In the records that follow, find the line with "compound & symmetry & functional & result \\"; from there, retype every line exactly through the line with "theory on r²SCAN+rVV10//rev-vdW-DF2", which also belongs to the answer.

═════ Records supplied ═════

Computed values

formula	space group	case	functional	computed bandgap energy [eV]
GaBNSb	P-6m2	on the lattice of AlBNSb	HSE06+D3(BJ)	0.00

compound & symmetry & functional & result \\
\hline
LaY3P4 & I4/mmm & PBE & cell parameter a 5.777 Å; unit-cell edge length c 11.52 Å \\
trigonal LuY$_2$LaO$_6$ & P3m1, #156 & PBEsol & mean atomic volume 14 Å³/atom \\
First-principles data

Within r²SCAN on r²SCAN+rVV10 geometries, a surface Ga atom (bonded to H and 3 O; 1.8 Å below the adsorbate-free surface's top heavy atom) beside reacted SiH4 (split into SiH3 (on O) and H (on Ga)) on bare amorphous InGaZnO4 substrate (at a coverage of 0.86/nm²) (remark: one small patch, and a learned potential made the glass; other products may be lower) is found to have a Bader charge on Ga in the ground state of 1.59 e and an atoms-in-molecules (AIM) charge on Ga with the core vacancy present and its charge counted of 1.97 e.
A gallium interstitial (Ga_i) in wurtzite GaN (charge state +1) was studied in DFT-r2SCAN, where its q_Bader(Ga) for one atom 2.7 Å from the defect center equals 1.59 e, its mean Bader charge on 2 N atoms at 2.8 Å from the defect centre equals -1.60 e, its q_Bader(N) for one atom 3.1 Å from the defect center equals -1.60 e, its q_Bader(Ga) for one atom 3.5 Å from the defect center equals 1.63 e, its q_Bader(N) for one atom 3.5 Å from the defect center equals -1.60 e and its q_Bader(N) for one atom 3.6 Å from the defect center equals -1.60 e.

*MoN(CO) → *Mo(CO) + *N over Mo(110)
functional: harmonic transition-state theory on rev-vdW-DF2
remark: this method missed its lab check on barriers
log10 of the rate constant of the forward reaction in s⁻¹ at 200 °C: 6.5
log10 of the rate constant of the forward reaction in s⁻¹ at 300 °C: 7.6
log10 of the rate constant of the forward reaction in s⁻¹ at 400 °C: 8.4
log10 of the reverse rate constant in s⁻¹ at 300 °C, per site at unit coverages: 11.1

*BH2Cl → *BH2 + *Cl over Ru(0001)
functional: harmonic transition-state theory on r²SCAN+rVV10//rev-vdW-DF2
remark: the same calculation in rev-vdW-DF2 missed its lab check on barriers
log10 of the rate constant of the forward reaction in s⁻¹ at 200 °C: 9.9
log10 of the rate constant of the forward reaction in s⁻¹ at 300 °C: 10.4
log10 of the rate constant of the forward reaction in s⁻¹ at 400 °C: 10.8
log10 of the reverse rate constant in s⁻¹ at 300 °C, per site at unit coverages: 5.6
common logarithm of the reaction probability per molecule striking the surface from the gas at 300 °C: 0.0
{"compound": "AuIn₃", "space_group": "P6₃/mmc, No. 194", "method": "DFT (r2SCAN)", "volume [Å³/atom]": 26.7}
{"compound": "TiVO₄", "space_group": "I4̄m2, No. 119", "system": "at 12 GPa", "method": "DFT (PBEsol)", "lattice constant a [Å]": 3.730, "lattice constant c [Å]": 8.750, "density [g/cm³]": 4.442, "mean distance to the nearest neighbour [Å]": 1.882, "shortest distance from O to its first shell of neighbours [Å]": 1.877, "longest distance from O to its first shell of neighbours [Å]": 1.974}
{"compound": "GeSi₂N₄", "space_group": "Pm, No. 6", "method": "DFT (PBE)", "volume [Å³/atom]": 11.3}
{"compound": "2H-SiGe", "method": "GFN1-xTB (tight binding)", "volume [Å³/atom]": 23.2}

═════

■ Solution to the problem ■
compound & symmetry & functional & result \\
\hline
LaY3P4 & I4/mmm & PBE & cell parameter a 5.777 Å; unit-cell edge length c 11.52 Å \\
trigonal LuY$_2$LaO$_6$ & P3m1, #156 & PBEsol & mean atomic volume 14 Å³/atom \\
First-principles data

Within r²SCAN on r²SCAN+rVV10 geometries, a surface Ga atom (bonded to H and 3 O; 1.8 Å below the adsorbate-free surface's top heavy atom) beside reacted SiH4 (split into SiH3 (on O) and H (on Ga)) on bare amorphous InGaZnO4 substrate (at a coverage of 0.86/nm²) (remark: one small patch, and a learned potential made the glass; other products may be lower) is found to have a Bader charge on Ga in the ground state of 1.59 e and an atoms-in-molecules (AIM) charge on Ga with the core vacancy present and its charge counted of 1.97 e.
A gallium interstitial (Ga_i) in wurtzite GaN (charge state +1) was studied in DFT-r2SCAN, where its q_Bader(Ga) for one atom 2.7 Å from the defect center equals 1.59 e, its mean Bader charge on 2 N atoms at 2.8 Å from the defect centre equals -1.60 e, its q_Bader(N) for one atom 3.1 Å from the defect center equals -1.60 e, its q_Bader(Ga) for one atom 3.5 Å from the defect center equals 1.63 e, its q_Bader(N) for one atom 3.5 Å from the defect center equals -1.60 e and its q_Bader(N) for one atom 3.6 Å from the defect center equals -1.60 e.

*MoN(CO) → *Mo(CO) + *N over Mo(110)
functional: harmonic transition-state theory on rev-vdW-DF2
remark: this method missed its lab check on barriers
log10 of the rate constant of the forward reaction in s⁻¹ at 200 °C: 6.5
log10 of the rate constant of the forward reaction in s⁻¹ at 300 °C: 7.6
log10 of the rate constant of the forward reaction in s⁻¹ at 400 °C: 8.4
log10 of the reverse rate constant in s⁻¹ at 300 °C, per site at unit coverages: 11.1

*BH2Cl → *BH2 + *Cl over Ru(0001)
functional: harmonic transition-state theory on r²SCAN+rVV10//rev-vdW-DF2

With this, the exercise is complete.